What the task asks: Using the records that follow, copy every line containing the word "this".

━━━━━ Material supplied ━━━━━

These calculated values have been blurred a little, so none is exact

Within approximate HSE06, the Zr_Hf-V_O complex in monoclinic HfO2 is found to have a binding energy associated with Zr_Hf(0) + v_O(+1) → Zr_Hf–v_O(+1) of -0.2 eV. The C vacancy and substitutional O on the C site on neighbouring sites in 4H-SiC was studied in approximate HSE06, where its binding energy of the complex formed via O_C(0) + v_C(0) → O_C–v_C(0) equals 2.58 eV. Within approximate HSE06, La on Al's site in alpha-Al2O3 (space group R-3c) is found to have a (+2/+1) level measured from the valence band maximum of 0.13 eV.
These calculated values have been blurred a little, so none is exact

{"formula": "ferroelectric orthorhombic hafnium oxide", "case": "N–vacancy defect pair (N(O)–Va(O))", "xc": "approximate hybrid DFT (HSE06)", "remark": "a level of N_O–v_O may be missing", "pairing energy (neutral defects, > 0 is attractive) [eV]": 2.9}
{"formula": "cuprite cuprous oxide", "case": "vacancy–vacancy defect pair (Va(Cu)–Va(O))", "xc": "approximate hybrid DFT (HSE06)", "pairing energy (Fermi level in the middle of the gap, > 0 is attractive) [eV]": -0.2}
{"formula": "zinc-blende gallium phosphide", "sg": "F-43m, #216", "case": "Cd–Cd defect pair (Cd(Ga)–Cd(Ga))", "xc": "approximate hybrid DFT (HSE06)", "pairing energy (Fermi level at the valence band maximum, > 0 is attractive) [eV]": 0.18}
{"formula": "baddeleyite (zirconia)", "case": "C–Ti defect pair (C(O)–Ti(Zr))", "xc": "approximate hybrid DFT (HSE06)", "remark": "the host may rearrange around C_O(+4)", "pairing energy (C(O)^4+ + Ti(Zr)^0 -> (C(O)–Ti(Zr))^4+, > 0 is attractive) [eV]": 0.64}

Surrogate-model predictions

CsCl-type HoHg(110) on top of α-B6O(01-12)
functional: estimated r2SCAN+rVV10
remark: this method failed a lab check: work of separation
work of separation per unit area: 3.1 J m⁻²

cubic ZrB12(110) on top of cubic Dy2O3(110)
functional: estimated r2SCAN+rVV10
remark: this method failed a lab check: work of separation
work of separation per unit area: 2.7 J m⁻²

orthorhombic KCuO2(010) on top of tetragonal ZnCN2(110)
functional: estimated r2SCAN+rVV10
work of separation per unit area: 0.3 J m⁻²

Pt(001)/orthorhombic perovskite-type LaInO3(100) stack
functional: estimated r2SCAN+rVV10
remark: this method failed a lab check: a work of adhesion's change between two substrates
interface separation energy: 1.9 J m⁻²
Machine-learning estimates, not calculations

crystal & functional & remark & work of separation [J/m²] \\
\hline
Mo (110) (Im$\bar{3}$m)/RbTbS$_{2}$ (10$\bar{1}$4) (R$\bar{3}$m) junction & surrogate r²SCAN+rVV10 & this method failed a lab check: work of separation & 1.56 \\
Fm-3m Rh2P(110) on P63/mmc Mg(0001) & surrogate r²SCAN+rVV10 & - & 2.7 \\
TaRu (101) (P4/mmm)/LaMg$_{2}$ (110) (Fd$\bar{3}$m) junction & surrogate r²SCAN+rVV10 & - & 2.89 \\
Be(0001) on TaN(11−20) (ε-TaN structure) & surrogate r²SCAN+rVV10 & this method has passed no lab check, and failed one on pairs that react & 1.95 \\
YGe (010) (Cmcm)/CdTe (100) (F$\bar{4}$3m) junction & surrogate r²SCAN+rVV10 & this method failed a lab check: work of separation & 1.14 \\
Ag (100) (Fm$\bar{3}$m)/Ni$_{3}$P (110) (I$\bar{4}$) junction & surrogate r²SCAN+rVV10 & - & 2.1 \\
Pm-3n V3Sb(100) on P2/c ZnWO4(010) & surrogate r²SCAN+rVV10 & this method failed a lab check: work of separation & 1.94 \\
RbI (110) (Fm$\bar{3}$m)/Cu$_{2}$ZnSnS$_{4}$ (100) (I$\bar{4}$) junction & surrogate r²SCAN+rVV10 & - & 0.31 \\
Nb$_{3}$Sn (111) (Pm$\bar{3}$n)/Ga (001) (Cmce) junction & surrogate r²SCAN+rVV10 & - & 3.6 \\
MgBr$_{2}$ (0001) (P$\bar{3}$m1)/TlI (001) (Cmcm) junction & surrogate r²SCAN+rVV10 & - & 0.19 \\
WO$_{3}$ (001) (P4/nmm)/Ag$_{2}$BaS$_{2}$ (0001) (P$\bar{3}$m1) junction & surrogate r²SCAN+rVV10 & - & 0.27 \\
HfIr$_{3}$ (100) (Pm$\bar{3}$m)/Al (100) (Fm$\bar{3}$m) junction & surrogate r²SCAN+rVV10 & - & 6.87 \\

━━━━━

Result of the task:
remark: this method failed a lab check: work of separation
remark: this method failed a lab check: work of separation
remark: this method failed a lab check: a work of adhesion's change between two substrates
Mo (110) (Im$\bar{3}$m)/RbTbS$_{2}$ (10$\bar{1}$4) (R$\bar{3}$m) junction & surrogate r²SCAN+rVV10 & this method failed a lab check: work of separation & 1.56 \\
Be(0001) on TaN(11−20) (ε-TaN structure) & surrogate r²SCAN+rVV10 & this method has passed no lab check, and failed one on pairs that react & 1.95 \\
YGe (010) (Cmcm)/CdTe (100) (F$\bar{4}$3m) junction & surrogate r²SCAN+rVV10 & this method failed a lab check: work of separation & 1.14 \\
Pm-3n V3Sb(100) on P2/c ZnWO4(010) & surrogate r²SCAN+rVV10 & this method failed a lab check: work of separation & 1.94 \\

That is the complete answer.